Filter on the word "thick": copy each matching line from the listing below.

BEGIN DATASET ENTRIES

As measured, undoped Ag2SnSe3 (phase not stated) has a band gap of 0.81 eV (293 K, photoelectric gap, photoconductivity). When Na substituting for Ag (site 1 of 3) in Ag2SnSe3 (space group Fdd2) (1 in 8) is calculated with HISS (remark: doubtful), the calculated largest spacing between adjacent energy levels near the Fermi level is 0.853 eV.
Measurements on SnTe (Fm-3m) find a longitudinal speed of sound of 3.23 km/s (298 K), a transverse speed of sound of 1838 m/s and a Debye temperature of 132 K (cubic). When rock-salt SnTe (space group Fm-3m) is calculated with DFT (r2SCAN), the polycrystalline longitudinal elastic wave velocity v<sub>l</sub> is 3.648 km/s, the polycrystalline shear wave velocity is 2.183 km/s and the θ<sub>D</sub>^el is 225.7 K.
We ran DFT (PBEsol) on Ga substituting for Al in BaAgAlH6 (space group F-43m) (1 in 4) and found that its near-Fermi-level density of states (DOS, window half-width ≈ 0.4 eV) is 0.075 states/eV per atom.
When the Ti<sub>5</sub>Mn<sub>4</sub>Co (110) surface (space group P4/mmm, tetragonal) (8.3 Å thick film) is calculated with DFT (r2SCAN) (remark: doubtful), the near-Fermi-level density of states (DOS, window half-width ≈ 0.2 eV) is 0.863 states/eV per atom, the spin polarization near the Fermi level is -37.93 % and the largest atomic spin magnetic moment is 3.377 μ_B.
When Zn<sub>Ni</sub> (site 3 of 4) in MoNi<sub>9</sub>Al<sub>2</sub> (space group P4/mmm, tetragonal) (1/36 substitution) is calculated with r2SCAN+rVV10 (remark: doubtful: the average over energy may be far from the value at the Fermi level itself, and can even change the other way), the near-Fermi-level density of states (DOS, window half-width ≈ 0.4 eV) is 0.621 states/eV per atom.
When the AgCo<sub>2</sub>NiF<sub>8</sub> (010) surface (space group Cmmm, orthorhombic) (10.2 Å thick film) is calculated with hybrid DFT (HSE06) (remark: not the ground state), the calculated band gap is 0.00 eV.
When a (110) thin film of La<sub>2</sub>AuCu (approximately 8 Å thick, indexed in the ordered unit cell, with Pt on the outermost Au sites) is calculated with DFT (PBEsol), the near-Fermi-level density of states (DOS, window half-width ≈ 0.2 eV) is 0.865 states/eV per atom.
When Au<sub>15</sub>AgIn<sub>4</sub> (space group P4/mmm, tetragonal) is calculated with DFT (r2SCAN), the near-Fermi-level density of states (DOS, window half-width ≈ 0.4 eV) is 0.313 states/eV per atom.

END DATASET ENTRIES

EXERCISE RESPONSE:
When the Ti<sub>5</sub>Mn<sub>4</sub>Co (110) surface (space group P4/mmm, tetragonal) (8.3 Å thick film) is calculated with DFT (r2SCAN) (remark: doubtful), the near-Fermi-level density of states (DOS, window half-width ≈ 0.2 eV) is 0.863 states/eV per atom, the spin polarization near the Fermi level is -37.93 % and the largest atomic spin magnetic moment is 3.377 μ_B.
When the AgCo<sub>2</sub>NiF<sub>8</sub> (010) surface (space group Cmmm, orthorhombic) (10.2 Å thick film) is calculated with hybrid DFT (HSE06) (remark: not the ground state), the calculated band gap is 0.00 eV.
When a (110) thin film of La<sub>2</sub>AuCu (approximately 8 Å thick, indexed in the ordered unit cell, with Pt on the outermost Au sites) is calculated with DFT (PBEsol), the near-Fermi-level density of states (DOS, window half-width ≈ 0.2 eV) is 0.865 states/eV per atom.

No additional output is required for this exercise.